# [Exercise goal]
Work through the data line by line, gathering every line that has the word "unbound".

╭──

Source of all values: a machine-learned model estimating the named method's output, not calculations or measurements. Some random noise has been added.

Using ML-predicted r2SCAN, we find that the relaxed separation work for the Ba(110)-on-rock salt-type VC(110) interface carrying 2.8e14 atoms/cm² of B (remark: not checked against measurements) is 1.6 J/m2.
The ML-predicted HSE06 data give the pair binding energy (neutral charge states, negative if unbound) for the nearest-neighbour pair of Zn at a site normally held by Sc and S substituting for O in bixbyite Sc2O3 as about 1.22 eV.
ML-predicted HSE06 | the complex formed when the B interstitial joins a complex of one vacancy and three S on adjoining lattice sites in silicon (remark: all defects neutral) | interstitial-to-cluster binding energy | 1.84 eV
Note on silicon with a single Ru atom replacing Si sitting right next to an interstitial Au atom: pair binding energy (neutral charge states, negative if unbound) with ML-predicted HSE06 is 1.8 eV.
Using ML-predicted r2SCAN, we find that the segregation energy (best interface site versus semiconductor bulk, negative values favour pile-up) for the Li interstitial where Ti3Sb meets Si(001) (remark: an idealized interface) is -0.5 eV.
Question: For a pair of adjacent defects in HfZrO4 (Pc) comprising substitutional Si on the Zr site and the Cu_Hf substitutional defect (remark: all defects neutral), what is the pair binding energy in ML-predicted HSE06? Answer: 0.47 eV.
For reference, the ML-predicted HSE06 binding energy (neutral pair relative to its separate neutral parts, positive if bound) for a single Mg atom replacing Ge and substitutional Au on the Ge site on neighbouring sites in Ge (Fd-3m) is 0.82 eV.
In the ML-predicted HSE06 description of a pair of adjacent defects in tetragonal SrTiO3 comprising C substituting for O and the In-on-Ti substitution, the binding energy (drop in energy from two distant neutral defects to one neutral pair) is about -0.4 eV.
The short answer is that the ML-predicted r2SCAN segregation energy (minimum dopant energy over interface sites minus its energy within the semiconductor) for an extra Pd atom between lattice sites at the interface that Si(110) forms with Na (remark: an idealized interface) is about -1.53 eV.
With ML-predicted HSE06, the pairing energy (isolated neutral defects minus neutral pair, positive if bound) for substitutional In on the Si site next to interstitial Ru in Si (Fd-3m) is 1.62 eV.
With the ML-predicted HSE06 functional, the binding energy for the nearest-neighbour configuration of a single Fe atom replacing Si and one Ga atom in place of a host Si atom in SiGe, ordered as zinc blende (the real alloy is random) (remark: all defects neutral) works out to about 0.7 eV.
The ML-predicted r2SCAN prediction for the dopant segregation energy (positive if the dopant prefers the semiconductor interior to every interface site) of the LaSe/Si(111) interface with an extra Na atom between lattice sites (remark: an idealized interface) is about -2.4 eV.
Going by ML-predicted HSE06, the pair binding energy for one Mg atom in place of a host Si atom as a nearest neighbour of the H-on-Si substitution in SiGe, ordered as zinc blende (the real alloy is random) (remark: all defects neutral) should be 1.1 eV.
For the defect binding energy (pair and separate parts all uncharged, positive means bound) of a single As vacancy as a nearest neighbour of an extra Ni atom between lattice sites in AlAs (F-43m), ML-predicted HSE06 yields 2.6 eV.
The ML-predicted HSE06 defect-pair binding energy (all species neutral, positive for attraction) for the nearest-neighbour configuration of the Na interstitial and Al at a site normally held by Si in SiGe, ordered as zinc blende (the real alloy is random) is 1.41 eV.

╰──

# [Task result]
The ML-predicted HSE06 data give the pair binding energy (neutral charge states, negative if unbound) for the nearest-neighbour pair of Zn at a site normally held by Sc and S substituting for O in bixbyite Sc2O3 as about 1.22 eV.
Note on silicon with a single Ru atom replacing Si sitting right next to an interstitial Au atom: pair binding energy (neutral charge states, negative if unbound) with ML-predicted HSE06 is 1.8 eV.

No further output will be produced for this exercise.